# Work required
Please output the section of the listing below that opens with the line containing "(atomic ratio Ta:In:As:Te" and closes with the line containing "glass (17.7 at.%", exactly and with nothing else.
Material for this exercise section start
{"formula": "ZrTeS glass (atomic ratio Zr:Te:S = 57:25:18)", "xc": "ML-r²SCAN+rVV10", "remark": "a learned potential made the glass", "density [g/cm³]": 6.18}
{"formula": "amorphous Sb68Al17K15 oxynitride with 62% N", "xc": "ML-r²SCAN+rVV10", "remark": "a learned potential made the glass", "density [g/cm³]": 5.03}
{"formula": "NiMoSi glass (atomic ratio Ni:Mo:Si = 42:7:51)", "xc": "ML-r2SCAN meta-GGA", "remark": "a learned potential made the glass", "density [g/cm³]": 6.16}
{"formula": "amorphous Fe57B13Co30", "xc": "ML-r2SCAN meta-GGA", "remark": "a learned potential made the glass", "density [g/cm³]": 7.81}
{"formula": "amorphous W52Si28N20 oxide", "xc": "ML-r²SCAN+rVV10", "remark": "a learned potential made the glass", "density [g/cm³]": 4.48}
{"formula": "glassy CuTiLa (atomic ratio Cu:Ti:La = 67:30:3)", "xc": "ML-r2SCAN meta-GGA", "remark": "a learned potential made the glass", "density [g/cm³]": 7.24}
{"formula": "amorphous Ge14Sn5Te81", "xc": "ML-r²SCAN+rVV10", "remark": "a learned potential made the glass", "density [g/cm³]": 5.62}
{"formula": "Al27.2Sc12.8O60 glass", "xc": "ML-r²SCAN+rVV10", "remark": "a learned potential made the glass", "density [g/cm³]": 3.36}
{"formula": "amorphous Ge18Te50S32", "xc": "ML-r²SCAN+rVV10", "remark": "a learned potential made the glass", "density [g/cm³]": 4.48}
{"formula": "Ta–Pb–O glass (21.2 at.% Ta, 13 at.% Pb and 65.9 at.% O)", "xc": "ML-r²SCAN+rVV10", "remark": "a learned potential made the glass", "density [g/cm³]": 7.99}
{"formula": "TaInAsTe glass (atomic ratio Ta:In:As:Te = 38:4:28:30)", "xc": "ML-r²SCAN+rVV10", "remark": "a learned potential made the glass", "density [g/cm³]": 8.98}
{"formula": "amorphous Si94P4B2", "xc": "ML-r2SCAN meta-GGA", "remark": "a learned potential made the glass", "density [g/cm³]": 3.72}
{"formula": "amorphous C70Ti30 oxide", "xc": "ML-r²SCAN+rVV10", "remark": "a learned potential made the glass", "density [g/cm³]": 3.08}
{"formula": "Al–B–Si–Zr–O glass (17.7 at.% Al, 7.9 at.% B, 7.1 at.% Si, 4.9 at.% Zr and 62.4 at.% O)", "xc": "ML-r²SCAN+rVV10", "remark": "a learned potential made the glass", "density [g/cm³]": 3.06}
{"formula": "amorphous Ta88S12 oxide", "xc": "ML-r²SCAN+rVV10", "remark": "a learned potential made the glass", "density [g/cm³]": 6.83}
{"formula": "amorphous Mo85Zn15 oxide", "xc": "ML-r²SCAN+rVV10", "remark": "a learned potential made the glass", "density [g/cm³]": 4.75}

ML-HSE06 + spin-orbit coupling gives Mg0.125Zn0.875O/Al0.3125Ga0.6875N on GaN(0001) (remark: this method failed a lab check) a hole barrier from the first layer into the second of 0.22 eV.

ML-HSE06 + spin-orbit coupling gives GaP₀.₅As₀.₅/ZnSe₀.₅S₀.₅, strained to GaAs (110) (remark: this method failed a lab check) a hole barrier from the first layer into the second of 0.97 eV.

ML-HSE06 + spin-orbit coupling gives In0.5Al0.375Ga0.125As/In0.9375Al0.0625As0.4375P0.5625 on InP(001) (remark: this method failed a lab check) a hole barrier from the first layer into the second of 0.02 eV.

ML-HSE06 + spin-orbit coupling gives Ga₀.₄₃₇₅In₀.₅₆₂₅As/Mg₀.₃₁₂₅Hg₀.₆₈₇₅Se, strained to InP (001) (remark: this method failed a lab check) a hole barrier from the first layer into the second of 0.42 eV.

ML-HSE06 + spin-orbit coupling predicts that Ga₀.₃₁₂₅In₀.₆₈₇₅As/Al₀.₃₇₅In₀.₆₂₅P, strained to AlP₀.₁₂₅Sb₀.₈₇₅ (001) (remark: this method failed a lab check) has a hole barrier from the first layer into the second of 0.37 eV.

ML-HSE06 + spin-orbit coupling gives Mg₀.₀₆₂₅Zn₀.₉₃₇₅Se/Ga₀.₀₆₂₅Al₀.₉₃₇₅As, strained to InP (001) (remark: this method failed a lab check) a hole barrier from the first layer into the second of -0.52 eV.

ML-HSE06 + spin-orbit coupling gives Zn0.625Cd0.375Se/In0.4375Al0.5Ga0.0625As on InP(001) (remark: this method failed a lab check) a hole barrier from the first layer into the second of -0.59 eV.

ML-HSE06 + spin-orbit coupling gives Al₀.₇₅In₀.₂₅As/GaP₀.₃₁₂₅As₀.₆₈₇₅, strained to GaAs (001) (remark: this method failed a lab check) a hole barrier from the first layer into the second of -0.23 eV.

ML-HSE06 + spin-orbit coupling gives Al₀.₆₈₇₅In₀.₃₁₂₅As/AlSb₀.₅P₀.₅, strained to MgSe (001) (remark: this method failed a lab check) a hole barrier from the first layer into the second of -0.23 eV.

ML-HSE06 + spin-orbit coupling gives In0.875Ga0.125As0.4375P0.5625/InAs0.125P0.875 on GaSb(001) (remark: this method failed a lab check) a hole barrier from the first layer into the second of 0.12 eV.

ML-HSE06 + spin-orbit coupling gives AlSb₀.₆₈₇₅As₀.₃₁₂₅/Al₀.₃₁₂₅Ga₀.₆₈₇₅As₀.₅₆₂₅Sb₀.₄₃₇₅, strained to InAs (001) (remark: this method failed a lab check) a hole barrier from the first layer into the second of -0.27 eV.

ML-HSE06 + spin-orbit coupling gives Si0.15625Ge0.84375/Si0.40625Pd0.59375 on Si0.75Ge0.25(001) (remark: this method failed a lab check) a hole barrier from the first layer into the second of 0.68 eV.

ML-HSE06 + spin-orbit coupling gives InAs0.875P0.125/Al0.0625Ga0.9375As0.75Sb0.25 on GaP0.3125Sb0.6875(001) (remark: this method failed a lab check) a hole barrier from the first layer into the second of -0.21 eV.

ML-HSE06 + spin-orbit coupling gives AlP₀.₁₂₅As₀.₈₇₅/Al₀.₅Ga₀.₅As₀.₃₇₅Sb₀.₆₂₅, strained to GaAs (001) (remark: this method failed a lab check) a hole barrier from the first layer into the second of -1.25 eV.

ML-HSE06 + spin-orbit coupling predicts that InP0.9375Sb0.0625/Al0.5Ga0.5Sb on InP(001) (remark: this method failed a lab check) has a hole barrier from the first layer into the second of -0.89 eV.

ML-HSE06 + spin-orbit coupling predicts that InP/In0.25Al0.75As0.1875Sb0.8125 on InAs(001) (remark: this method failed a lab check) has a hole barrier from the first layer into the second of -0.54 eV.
Material for this exercise section end
# Reply
{"formula": "TaInAsTe glass (atomic ratio Ta:In:As:Te = 38:4:28:30)", "xc": "ML-r²SCAN+rVV10", "remark": "a learned potential made the glass", "density [g/cm³]": 8.98}
{"formula": "amorphous Si94P4B2", "xc": "ML-r2SCAN meta-GGA", "remark": "a learned potential made the glass", "density [g/cm³]": 3.72}
{"formula": "amorphous C70Ti30 oxide", "xc": "ML-r²SCAN+rVV10", "remark": "a learned potential made the glass", "density [g/cm³]": 3.08}
{"formula": "Al–B–Si–Zr–O glass (17.7 at.% Al, 7.9 at.% B, 7.1 at.% Si, 4.9 at.% Zr and 62.4 at.% O)", "xc": "ML-r²SCAN+rVV10", "remark": "a learned potential made the glass", "density [g/cm³]": 3.06}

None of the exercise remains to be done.